What needs to be done:
In the lines below, find the one that contains "hexagonal intermetallic TaAl2" and write it out exactly, along with every line that follows it.

Supplied material:
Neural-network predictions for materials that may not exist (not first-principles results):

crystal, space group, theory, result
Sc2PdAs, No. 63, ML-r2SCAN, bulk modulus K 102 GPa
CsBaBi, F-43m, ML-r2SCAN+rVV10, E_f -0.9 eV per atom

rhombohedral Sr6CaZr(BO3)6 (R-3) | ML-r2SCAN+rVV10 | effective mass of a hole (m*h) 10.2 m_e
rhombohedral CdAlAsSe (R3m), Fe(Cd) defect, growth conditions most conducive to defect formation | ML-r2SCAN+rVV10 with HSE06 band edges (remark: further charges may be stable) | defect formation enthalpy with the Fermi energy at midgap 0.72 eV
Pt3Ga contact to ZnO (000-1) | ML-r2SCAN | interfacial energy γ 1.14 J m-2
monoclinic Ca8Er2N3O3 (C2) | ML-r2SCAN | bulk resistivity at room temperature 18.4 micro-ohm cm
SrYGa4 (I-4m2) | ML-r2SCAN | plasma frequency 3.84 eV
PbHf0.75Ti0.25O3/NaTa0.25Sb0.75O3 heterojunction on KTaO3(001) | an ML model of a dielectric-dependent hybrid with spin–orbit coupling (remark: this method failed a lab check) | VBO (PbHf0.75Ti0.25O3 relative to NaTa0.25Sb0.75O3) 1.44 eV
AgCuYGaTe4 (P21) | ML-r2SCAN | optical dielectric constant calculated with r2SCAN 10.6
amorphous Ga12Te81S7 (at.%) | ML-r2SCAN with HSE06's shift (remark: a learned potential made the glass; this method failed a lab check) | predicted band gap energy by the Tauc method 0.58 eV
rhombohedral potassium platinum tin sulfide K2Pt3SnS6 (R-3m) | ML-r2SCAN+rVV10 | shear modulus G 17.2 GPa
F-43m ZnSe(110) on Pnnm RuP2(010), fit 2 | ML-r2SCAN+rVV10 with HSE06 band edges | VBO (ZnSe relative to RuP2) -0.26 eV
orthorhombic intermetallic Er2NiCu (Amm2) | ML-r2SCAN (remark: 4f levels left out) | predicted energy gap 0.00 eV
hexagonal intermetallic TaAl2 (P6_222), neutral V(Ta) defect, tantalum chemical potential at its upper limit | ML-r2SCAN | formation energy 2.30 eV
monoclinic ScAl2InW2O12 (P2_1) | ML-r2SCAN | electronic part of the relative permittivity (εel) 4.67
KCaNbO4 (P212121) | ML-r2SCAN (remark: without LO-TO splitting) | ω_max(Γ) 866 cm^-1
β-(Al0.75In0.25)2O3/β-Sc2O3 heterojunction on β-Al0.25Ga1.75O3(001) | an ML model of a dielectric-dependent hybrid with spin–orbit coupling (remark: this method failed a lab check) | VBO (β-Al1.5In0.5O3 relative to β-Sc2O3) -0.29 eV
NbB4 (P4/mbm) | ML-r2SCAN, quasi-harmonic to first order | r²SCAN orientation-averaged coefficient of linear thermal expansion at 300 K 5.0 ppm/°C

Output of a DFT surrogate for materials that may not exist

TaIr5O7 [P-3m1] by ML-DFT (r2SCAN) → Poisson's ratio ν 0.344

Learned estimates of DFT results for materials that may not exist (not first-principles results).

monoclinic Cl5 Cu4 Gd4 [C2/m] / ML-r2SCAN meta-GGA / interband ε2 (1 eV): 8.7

Written solution:
hexagonal intermetallic TaAl2 (P6_222), neutral V(Ta) defect, tantalum chemical potential at its upper limit | ML-r2SCAN | formation energy 2.30 eV
monoclinic ScAl2InW2O12 (P2_1) | ML-r2SCAN | electronic part of the relative permittivity (εel) 4.67
KCaNbO4 (P212121) | ML-r2SCAN (remark: without LO-TO splitting) | ω_max(Γ) 866 cm^-1
β-(Al0.75In0.25)2O3/β-Sc2O3 heterojunction on β-Al0.25Ga1.75O3(001) | an ML model of a dielectric-dependent hybrid with spin–orbit coupling (remark: this method failed a lab check) | VBO (β-Al1.5In0.5O3 relative to β-Sc2O3) -0.29 eV
NbB4 (P4/mbm) | ML-r2SCAN, quasi-harmonic to first order | r²SCAN orientation-averaged coefficient of linear thermal expansion at 300 K 5.0 ppm/°C

Output of a DFT surrogate for materials that may not exist

TaIr5O7 [P-3m1] by ML-DFT (r2SCAN) → Poisson's ratio ν 0.344

Learned estimates of DFT results for materials that may not exist (not first-principles results).

monoclinic Cl5 Cu4 Gd4 [C2/m] / ML-r2SCAN meta-GGA / interband ε2 (1 eV): 8.7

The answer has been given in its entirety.